● **Exercise instructions**
Every line of the entries below from the one containing "(100) [Pm-3m] with" to the one containing "between a-BaO and", both ends included, must be written out exactly. No other line belongs in the answer.

Start of Data for analysis

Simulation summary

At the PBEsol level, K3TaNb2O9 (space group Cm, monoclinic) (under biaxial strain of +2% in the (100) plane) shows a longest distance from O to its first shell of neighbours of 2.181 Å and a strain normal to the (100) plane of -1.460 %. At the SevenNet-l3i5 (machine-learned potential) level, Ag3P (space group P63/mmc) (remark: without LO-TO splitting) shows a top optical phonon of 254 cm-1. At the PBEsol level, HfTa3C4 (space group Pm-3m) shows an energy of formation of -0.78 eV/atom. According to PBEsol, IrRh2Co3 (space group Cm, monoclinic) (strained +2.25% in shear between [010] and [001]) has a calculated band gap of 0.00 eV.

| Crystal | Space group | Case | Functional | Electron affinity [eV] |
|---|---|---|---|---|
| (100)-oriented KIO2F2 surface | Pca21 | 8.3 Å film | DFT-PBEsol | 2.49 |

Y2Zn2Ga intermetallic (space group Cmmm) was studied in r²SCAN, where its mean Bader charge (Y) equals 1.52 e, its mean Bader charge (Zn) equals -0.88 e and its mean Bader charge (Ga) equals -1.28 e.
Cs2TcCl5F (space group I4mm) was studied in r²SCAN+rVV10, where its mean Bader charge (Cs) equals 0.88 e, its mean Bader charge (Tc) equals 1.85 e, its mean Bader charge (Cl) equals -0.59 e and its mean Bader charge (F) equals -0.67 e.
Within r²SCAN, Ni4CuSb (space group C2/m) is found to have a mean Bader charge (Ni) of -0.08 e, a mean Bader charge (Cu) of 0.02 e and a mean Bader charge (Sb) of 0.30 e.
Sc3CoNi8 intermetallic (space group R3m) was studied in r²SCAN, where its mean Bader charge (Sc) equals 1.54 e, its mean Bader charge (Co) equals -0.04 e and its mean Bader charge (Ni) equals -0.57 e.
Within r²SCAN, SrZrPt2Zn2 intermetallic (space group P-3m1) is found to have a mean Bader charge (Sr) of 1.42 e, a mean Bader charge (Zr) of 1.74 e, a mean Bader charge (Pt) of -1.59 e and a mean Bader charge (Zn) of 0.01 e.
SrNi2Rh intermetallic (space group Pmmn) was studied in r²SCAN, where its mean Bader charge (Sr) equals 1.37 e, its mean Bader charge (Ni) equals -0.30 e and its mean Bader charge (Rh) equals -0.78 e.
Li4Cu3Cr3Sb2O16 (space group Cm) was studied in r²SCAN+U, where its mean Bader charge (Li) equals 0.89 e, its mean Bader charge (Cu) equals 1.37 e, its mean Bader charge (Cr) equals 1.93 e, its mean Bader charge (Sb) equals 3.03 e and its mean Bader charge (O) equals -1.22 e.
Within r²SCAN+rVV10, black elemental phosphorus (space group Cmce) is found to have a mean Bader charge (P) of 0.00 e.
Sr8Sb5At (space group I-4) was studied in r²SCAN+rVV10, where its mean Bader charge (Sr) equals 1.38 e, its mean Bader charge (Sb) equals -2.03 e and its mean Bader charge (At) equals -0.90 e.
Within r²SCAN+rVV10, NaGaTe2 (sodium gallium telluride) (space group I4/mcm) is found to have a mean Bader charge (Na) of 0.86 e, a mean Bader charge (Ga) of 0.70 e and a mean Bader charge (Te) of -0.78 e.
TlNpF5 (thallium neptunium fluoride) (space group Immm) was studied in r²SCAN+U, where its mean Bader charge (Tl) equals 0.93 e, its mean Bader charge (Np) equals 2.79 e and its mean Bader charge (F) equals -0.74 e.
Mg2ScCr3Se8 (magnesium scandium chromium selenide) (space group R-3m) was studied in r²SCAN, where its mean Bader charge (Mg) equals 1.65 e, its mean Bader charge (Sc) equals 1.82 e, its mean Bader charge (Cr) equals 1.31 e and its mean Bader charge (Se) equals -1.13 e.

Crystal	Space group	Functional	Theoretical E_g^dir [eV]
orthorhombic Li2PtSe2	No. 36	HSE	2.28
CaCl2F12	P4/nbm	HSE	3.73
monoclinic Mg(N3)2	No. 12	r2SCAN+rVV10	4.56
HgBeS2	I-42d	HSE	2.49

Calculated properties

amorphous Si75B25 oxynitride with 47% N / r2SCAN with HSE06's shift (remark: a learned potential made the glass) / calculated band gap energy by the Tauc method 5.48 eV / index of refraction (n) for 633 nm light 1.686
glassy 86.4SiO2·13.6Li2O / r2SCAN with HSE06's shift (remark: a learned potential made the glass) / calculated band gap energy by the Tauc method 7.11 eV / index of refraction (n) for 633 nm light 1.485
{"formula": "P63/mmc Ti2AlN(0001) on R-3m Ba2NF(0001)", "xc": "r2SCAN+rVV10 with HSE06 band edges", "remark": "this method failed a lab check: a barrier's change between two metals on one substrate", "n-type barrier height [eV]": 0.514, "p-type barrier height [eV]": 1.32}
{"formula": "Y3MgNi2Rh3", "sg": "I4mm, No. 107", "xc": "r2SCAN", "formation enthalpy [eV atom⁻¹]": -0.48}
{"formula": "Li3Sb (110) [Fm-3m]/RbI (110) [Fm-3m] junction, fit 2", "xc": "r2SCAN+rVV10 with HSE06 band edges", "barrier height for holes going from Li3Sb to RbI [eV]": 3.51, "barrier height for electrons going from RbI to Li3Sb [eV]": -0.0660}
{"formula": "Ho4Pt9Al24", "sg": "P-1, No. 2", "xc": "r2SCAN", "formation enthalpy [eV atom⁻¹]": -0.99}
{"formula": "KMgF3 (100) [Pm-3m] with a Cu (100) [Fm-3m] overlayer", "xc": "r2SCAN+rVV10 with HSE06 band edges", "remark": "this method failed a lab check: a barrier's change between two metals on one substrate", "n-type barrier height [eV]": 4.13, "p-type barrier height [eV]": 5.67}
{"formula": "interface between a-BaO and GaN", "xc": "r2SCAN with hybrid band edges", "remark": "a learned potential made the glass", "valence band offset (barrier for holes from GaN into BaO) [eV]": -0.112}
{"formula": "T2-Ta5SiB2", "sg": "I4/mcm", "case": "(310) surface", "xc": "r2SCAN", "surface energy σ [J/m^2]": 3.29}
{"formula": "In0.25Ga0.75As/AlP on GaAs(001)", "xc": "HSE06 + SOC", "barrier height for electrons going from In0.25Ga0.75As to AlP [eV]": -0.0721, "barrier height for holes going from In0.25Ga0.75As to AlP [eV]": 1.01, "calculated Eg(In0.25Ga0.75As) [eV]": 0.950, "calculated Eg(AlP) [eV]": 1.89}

End of Data for analysis

● **Reply**
{"formula": "KMgF3 (100) [Pm-3m] with a Cu (100) [Fm-3m] overlayer", "xc": "r2SCAN+rVV10 with HSE06 band edges", "remark": "this method failed a lab check: a barrier's change between two metals on one substrate", "n-type barrier height [eV]": 4.13, "p-type barrier height [eV]": 5.67}
{"formula": "interface between a-BaO and GaN", "xc": "r2SCAN with hybrid band edges", "remark": "a learned potential made the glass", "valence band offset (barrier for holes from GaN into BaO) [eV]": -0.112}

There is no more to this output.